Up to and including the line with "KPtAsS2 (space group P21)", output the records exactly as they appear.

§ **Records from a dataset**
'''

CsMgScF6 (space group Imma)
functional: ML-r2SCAN+SOC
conduction spin splitting coefficient α: 0.0000 eV Å

Rb3Sn2AsO6 (space group P-1)
functional: ML-r2SCAN+SOC
conduction spin splitting coefficient α: 0.0000 eV Å

Rb2HfTe3O12 (space group R-3m)
functional: ML-r2SCAN+SOC
conduction spin splitting coefficient α: 0.0000 eV Å

BaTiCl6 (space group R-3m)
functional: ML-r2SCAN+SOC
conduction spin splitting coefficient α: 0.0000 eV Å

Ba9Hf2At6Pb2O14 (space group C2/m)
functional: ML-r2SCAN+SOC
conduction spin splitting coefficient α: 0.0000 eV Å

FrMgI3 (space group P6_3/mmc)
functional: ML-r2SCAN+SOC
conduction spin splitting coefficient α: 0.0000 eV Å

CsAl7GaAg7Te16 (space group P2/c)
functional: ML-r2SCAN+SOC
conduction spin splitting coefficient α: 0.0001 eV Å

RbNaCeO3 (space group Cmcm)
functional: ML-r2SCAN+SOC
conduction spin splitting coefficient α: 0.0000 eV Å

Rb2Cd2AsI3 (space group P-4m2)
functional: ML-r2SCAN+SOC
conduction spin splitting coefficient α: 0.1160 eV Å

Rb2Ti(PO4)2 (space group P-3)
functional: ML-r2SCAN+SOC
conduction spin splitting coefficient α: 0.0000 eV Å

LaAlWO6 (space group P-31c)
functional: ML-r2SCAN+SOC
conduction spin splitting coefficient α: 0.0000 eV Å

HoCuO2 (space group R-3m)
functional: ML-r2SCAN+SOC
conduction spin splitting coefficient α: 0.0000 eV Å

PtSnSe (space group Pca21)
functional: ML-r2SCAN+SOC
conduction spin splitting coefficient α: 0.5381 eV Å

KPtAsS2 (space group P21)
functional: ML-r2SCAN+SOC
conduction spin splitting coefficient α: 0.2054 eV Å

N10H8F2O2 (space group P-1)
functional: ML-r2SCAN+SOC
conduction spin splitting coefficient α: 0.0000 eV Å

BiIn2O3ClF2 (space group Pbcm)
functional: ML-r2SCAN+SOC
conduction spin splitting coefficient α: 0.0000 eV Å

Ba2Pt(OH)8 (space group P2_1/c)
functional: ML-r2SCAN+SOC
conduction spin splitting coefficient α: 0.0000 eV Å

cesium antimonide (Cs3Sb) (space group Fm-3m)
functional: ML-r2SCAN+SOC
conduction spin splitting coefficient α: 0.0000 eV Å

GeCe2Te4 (space group R-3m)
functional: ML-r2SCAN+SOC
conduction spin splitting coefficient α: 0.0000 eV Å

Al2SbTe4 (space group P4/nnc)
functional: ML-r2SCAN+SOC
conduction spin splitting coefficient α: 0.0000 eV Å

K28GeSb7I38 (space group C2/m)
functional: ML-r2SCAN+SOC
conduction spin splitting coefficient α: 0.0000 eV Å

BaCaTe2 (space group Pmmn)
functional: ML-r2SCAN+SOC
conduction spin splitting coefficient α: 0.0000 eV Å

Rb5NaH6 (space group C2/m)
functional: ML-r2SCAN+SOC
conduction spin splitting coefficient α: 0.0000 eV Å

CaZrTa2WO9 (space group C2/m)
functional: ML-r2SCAN+SOC
conduction spin splitting coefficient α: 0.0000 eV Å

'''

§ **RESULT OF THIS EXERCISE**
CsMgScF6 (space group Imma)
functional: ML-r2SCAN+SOC
conduction spin splitting coefficient α: 0.0000 eV Å

Rb3Sn2AsO6 (space group P-1)
functional: ML-r2SCAN+SOC
conduction spin splitting coefficient α: 0.0000 eV Å

Rb2HfTe3O12 (space group R-3m)
functional: ML-r2SCAN+SOC
conduction spin splitting coefficient α: 0.0000 eV Å

BaTiCl6 (space group R-3m)
functional: ML-r2SCAN+SOC
conduction spin splitting coefficient α: 0.0000 eV Å

Ba9Hf2At6Pb2O14 (space group C2/m)
functional: ML-r2SCAN+SOC
conduction spin splitting coefficient α: 0.0000 eV Å

FrMgI3 (space group P6_3/mmc)
functional: ML-r2SCAN+SOC
conduction spin splitting coefficient α: 0.0000 eV Å

CsAl7GaAg7Te16 (space group P2/c)
functional: ML-r2SCAN+SOC
conduction spin splitting coefficient α: 0.0001 eV Å

RbNaCeO3 (space group Cmcm)
functional: ML-r2SCAN+SOC
conduction spin splitting coefficient α: 0.0000 eV Å

Rb2Cd2AsI3 (space group P-4m2)
functional: ML-r2SCAN+SOC
conduction spin splitting coefficient α: 0.1160 eV Å

Rb2Ti(PO4)2 (space group P-3)
functional: ML-r2SCAN+SOC
conduction spin splitting coefficient α: 0.0000 eV Å

LaAlWO6 (space group P-31c)
functional: ML-r2SCAN+SOC
conduction spin splitting coefficient α: 0.0000 eV Å

HoCuO2 (space group R-3m)
functional: ML-r2SCAN+SOC
conduction spin splitting coefficient α: 0.0000 eV Å

PtSnSe (space group Pca21)
functional: ML-r2SCAN+SOC
conduction spin splitting coefficient α: 0.5381 eV Å

KPtAsS2 (space group P21)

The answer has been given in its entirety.